DESCRIPTION OF THE TASK.
Each line of the data below from the one holding "[ML-r2SCAN+rVV10] C17H15BrN2Te5 in" to the one holding "[ML-r2SCAN] Ca2YSnN3 in", inclusive, is to be reproduced exactly; no other line belongs in the answer.
START AVAILABLE DATA
Output of a DFT surrogate for materials that may not exist (not first-principles results).

[ML-r2SCAN] Y2Ga2Sn in P4/mbm: atomization energy per atom = 4.14 eV per atom
[ML-r2SCAN] Sr2ThNbNiO7 in P-62m: atomization energy per atom = 6.31 eV per atom
[ML-r2SCAN] Ca3Pd4Ge4 in Immm: atomization energy per atom = 4.26 eV per atom
[ML-r2SCAN+rVV10] Na2PbZrSe4 in P2/m: atomization energy per atom = 4.02 eV per atom
[ML-r2SCAN] Ba8Y3Si4Sb21 in R-3m: atomization energy per atom = 3.62 eV per atom
[ML-r2SCAN] Zr4Co2In4Al in Cmmm: atomization energy per atom = 4.52 eV per atom
[ML-r2SCAN] SrOsO3 in Pnma: atomization energy per atom = 5.63 eV per atom
[ML-r2SCAN] Zr6Ga in R-3: atomization energy per atom = 5.42 eV per atom
[ML-r2SCAN+rVV10] ZrSiHg6O4F12 in C2/m: atomization energy per atom = 3.73 eV per atom
[ML-r2SCAN] Ba3Tl2O5ClF in P-1: atomization energy per atom = 4.43 eV per atom
[ML-r2SCAN+rVV10] Y2O2BrCl in Pmm2: atomization energy per atom = 6.22 eV per atom
[ML-r2SCAN] Ba2Cu2RhF12 in P-1: atomization energy per atom = 4.35 eV per atom
[ML-r2SCAN+rVV10] RbYSnAt6 in P-1: atomization energy per atom = 3.05 eV per atom
[ML-r2SCAN] Y5Hf3NiAuC3 in R-3m: atomization energy per atom = 6.04 eV per atom
[ML-r2SCAN] Rb4NaLiIn2H12 in Pnma: atomization energy per atom = 2.16 eV per atom
[ML-r2SCAN] TiV28 in I-43m: atomization energy per atom = 4.66 eV per atom
[ML-r2SCAN+rVV10] NaOsH2Br8 in P-1: atomization energy per atom = 2.70 eV per atom
[ML-r2SCAN] ScAu5 in F-43m: atomization energy per atom = 3.81 eV per atom
[ML-r2SCAN] NiB4SbPtO2 in R3m: atomization energy per atom = 5.66 eV per atom
[ML-r2SCAN] ZrRhRu in Cm: atomization energy per atom = 6.40 eV per atom
[ML-r2SCAN+rVV10] C17H15BrN2Te5 in P-1: atomization energy per atom = 4.75 eV per atom
[ML-r2SCAN] Ba4CaZnO4F4 in I4/mmm: atomization energy per atom = 5.14 eV per atom
[ML-r2SCAN+rVV10] ScU3NiSe6O29 in P-1: atomization energy per atom = 4.78 eV per atom
[ML-r2SCAN] SrHf3Sb4 in Fmmm: atomization energy per atom = 4.60 eV per atom
[ML-r2SCAN] Ca2YSnN3 in Pnma: atomization energy per atom = 4.75 eV per atom
[ML-r2SCAN] Ti2Cr3Ni3BiSb6 in I-4m2: atomization energy per atom = 3.67 eV per atom
[ML-r2SCAN] Y4TiO4Se4 in C2/m: atomization energy per atom = 6.16 eV per atom
[ML-r2SCAN] NiRh3Sn2 in P4bm: atomization energy per atom = 4.90 eV per atom
[ML-r2SCAN] SbRh2Pt6 in C2/m: atomization energy per atom = 5.36 eV per atom
[ML-r2SCAN+rVV10] Pd3AuTe6 in R3: atomization energy per atom = 3.39 eV per atom
[ML-r2SCAN+rVV10] SrLaGaS4 in Pnma: atomization energy per atom = 5.01 eV per atom
[ML-r2SCAN] Zn6GeB3O9F7 in R-3c: atomization energy per atom = 4.76 eV per atom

According to ML-DFT (r2SCAN), SbTePtRh (P63/mmc) has a C44 of 46.2 GPa.

According to ML-DFT (r2SCAN), Ni2SnS (P-3m1) has a C44 of 40.0 GPa.

At the ML-DFT (r2SCAN) level, NaIn3F6 (sodium indium fluoride) (Fm-3m) shows a C44 of 12.4 GPa.

According to ML-DFT (r2SCAN), the Mn-Be-Ir-Pt compound Mn2Be24Ir5Pt3 (C2) has a C44 of 136.6 GPa.

At the ML-r²SCAN+rVV10 level, InGaS2 (C2/c) shows a C44 of 14.7 GPa.

At the ML-r²SCAN+rVV10 level, Y3Se2S (P-3m1) shows a C44 of 61.1 GPa.

According to ML-r²SCAN+rVV10, Li4Pr4Ge3TeSe11 (P1) has a C44 of 28.9 GPa.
END AVAILABLE DATA
EXERCISE RESULT.
[ML-r2SCAN+rVV10] C17H15BrN2Te5 in P-1: atomization energy per atom = 4.75 eV per atom
[ML-r2SCAN] Ba4CaZnO4F4 in I4/mmm: atomization energy per atom = 5.14 eV per atom
[ML-r2SCAN+rVV10] ScU3NiSe6O29 in P-1: atomization energy per atom = 4.78 eV per atom
[ML-r2SCAN] SrHf3Sb4 in Fmmm: atomization energy per atom = 4.60 eV per atom
[ML-r2SCAN] Ca2YSnN3 in Pnma: atomization energy per atom = 4.75 eV per atom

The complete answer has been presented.